--- Exercise aim ---
Return exactly the lines of the records below, starting at the line that contains "We ran ωB97X-D3(BJ)" and ending at the line that contains "We ran ωB97M-V//ωB97X-D3(BJ)", with both of those lines kept.
┄┄┄┄┄┄┄┄┄┄
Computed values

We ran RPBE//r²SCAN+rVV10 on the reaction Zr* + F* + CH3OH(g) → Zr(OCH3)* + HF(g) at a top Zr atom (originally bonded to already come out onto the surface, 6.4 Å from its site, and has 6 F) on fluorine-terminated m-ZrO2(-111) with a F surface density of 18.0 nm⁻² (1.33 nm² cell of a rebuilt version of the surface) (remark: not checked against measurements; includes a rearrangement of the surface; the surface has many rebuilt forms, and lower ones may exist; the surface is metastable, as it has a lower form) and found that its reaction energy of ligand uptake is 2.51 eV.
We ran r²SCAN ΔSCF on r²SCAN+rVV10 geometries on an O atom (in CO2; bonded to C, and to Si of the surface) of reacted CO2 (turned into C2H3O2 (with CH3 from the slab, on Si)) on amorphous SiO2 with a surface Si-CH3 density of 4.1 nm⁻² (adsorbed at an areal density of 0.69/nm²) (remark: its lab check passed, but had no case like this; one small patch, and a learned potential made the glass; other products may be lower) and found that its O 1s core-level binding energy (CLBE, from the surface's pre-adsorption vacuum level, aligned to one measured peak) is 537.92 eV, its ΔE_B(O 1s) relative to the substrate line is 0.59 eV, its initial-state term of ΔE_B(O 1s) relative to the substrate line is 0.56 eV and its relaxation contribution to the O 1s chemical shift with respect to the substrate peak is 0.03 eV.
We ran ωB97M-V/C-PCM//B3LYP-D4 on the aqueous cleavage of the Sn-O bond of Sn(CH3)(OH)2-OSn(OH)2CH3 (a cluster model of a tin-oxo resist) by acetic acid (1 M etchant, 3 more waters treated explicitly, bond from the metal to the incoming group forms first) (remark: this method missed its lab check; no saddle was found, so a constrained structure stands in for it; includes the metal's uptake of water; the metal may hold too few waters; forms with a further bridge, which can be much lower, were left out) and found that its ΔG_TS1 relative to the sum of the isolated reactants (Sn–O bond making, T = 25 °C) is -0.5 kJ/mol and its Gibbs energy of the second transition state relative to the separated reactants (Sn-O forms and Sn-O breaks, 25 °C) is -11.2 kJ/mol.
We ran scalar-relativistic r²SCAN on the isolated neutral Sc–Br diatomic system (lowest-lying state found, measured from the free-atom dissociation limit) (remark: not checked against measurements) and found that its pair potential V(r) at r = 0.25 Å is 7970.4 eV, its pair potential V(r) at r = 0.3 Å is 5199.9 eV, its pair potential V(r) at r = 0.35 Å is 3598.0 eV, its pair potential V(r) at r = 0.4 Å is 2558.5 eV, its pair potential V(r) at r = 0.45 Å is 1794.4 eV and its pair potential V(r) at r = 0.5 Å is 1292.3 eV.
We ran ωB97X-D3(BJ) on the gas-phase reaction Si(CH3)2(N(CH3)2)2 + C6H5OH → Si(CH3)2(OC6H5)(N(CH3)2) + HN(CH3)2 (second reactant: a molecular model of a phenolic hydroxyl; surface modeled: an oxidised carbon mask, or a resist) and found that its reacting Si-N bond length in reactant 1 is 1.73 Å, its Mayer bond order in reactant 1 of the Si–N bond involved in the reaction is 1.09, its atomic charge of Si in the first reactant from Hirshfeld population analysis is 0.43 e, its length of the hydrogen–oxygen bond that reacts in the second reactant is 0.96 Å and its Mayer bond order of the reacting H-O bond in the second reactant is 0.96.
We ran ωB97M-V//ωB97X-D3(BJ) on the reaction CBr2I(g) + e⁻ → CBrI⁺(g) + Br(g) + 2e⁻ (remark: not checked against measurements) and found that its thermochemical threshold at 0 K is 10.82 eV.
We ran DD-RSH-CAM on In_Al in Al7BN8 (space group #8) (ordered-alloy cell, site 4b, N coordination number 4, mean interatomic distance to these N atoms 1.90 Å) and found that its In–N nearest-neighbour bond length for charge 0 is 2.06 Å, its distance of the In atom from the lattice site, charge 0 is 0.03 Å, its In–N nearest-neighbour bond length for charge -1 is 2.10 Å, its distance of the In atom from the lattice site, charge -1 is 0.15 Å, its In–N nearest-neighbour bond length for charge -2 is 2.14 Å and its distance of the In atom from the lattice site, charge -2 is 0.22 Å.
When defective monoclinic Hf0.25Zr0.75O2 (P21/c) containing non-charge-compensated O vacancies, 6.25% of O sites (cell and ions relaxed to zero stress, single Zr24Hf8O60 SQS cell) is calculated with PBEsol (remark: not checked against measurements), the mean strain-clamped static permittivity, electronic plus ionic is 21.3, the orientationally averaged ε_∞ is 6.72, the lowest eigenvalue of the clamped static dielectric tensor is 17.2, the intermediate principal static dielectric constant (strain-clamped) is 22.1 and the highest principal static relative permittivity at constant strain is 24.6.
┄┄┄┄┄┄┄┄┄┄
--- Finished exercise ---
We ran ωB97X-D3(BJ) on the gas-phase reaction Si(CH3)2(N(CH3)2)2 + C6H5OH → Si(CH3)2(OC6H5)(N(CH3)2) + HN(CH3)2 (second reactant: a molecular model of a phenolic hydroxyl; surface modeled: an oxidised carbon mask, or a resist) and found that its reacting Si-N bond length in reactant 1 is 1.73 Å, its Mayer bond order in reactant 1 of the Si–N bond involved in the reaction is 1.09, its atomic charge of Si in the first reactant from Hirshfeld population analysis is 0.43 e, its length of the hydrogen–oxygen bond that reacts in the second reactant is 0.96 Å and its Mayer bond order of the reacting H-O bond in the second reactant is 0.96.
We ran ωB97M-V//ωB97X-D3(BJ) on the reaction CBr2I(g) + e⁻ → CBrI⁺(g) + Br(g) + 2e⁻ (remark: not checked against measurements) and found that its thermochemical threshold at 0 K is 10.82 eV.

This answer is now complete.